§ ACTIVITY
For the entries below, the expected answer is the line with "0.830 states/eV per atom", the line with "Q: What does HSE06 give for a neutral Cu-on-Si", and every line between them, exactly as written, and nothing more.

§ MATERIAL FOR THIS TASK
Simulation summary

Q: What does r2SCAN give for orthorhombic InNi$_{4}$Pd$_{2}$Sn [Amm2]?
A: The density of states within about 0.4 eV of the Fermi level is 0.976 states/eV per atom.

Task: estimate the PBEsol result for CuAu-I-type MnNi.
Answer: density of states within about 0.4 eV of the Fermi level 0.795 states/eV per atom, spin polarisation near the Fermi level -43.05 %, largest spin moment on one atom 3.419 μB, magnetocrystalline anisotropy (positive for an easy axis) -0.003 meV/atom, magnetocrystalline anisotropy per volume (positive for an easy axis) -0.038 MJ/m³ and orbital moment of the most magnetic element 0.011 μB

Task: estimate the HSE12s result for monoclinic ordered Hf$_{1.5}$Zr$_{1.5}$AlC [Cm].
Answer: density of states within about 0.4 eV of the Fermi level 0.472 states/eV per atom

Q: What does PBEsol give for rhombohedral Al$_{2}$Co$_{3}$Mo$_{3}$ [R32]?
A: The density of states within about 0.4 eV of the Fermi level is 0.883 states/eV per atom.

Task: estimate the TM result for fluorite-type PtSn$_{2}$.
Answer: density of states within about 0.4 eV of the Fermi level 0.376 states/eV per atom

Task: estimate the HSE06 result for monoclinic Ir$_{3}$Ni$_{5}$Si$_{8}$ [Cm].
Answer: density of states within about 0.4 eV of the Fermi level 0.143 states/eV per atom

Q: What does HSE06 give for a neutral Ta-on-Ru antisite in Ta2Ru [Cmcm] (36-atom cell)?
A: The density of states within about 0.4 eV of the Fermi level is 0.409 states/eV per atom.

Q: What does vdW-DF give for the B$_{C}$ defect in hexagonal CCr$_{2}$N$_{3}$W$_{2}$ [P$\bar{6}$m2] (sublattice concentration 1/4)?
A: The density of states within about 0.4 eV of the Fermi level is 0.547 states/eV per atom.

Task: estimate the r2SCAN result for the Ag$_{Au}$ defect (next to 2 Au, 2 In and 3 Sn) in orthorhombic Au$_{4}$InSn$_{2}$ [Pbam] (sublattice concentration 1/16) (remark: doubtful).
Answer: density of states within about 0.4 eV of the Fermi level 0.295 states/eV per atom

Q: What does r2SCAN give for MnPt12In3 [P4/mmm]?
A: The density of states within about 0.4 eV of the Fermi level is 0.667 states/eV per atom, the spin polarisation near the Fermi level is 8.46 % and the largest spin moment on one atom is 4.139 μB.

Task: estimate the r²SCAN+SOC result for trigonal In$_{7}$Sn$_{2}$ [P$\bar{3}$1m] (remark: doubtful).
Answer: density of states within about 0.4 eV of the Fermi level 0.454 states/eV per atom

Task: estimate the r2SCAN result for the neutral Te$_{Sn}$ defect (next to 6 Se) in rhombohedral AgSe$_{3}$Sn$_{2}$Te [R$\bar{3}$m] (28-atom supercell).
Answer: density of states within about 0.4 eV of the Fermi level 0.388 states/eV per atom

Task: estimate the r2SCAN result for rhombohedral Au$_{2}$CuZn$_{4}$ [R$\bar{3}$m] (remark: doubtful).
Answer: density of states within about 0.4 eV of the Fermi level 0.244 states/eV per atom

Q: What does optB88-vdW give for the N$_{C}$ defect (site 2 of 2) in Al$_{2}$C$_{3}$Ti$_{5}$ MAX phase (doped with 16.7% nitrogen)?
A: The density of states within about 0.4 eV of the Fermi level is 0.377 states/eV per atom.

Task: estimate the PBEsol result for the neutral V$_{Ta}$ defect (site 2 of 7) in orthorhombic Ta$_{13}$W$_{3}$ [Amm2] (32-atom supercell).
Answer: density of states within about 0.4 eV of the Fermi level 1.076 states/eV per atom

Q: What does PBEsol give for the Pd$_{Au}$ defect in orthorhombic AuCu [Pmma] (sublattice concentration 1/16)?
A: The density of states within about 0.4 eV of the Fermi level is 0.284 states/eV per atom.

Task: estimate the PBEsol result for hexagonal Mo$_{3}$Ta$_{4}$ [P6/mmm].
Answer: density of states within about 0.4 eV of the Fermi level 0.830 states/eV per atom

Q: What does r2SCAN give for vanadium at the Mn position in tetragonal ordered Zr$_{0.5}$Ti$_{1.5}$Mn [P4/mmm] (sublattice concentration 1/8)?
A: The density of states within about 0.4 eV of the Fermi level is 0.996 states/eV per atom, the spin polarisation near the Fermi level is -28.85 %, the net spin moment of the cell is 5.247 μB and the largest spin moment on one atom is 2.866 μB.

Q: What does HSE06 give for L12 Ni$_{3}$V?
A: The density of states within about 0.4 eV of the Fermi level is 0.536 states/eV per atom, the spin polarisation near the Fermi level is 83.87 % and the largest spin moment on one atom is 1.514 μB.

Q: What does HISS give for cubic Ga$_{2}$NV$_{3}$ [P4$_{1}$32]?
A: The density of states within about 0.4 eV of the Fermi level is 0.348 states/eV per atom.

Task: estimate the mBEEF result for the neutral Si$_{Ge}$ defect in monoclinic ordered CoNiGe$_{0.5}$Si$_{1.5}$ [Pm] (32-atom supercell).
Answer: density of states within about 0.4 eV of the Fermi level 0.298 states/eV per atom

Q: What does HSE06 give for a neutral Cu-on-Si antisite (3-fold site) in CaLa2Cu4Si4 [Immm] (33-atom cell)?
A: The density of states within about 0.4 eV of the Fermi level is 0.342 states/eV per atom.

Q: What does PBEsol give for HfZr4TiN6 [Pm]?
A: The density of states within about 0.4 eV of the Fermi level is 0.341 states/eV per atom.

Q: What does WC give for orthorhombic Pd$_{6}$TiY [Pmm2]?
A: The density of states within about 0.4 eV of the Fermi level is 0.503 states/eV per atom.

§ ANSWER SPACE
Answer: density of states within about 0.4 eV of the Fermi level 0.830 states/eV per atom

Q: What does r2SCAN give for vanadium at the Mn position in tetragonal ordered Zr$_{0.5}$Ti$_{1.5}$Mn [P4/mmm] (sublattice concentration 1/8)?
A: The density of states within about 0.4 eV of the Fermi level is 0.996 states/eV per atom, the spin polarisation near the Fermi level is -28.85 %, the net spin moment of the cell is 5.247 μB and the largest spin moment on one atom is 2.866 μB.

Q: What does HSE06 give for L12 Ni$_{3}$V?
A: The density of states within about 0.4 eV of the Fermi level is 0.536 states/eV per atom, the spin polarisation near the Fermi level is 83.87 % and the largest spin moment on one atom is 1.514 μB.

Q: What does HISS give for cubic Ga$_{2}$NV$_{3}$ [P4$_{1}$32]?
A: The density of states within about 0.4 eV of the Fermi level is 0.348 states/eV per atom.

Task: estimate the mBEEF result for the neutral Si$_{Ge}$ defect in monoclinic ordered CoNiGe$_{0.5}$Si$_{1.5}$ [Pm] (32-atom supercell).
Answer: density of states within about 0.4 eV of the Fermi level 0.298 states/eV per atom

Q: What does HSE06 give for a neutral Cu-on-Si antisite (3-fold site) in CaLa2Cu4Si4 [Immm] (33-atom cell)?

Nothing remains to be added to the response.